▸ **Your task**
From the first line to the last, output the material exactly.

▸ **Given information**
Estimates for ideal, clean interfaces

Cr₃Si (111) covered by NiSi₂ (111) / ML-r2SCAN+rVV10 / work of separation 4.82 J/m^2
LaAsTe (001) covered by Cu (111) / ML-r2SCAN+rVV10 (remark: this method failed a lab check: work of separation) / work of separation 1.55 J/m^2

▸ **Task solution**
Estimates for ideal, clean interfaces

Cr₃Si (111) covered by NiSi₂ (111) / ML-r2SCAN+rVV10 / work of separation 4.82 J/m^2
LaAsTe (001) covered by Cu (111) / ML-r2SCAN+rVV10 (remark: this method failed a lab check: work of separation) / work of separation 1.55 J/m^2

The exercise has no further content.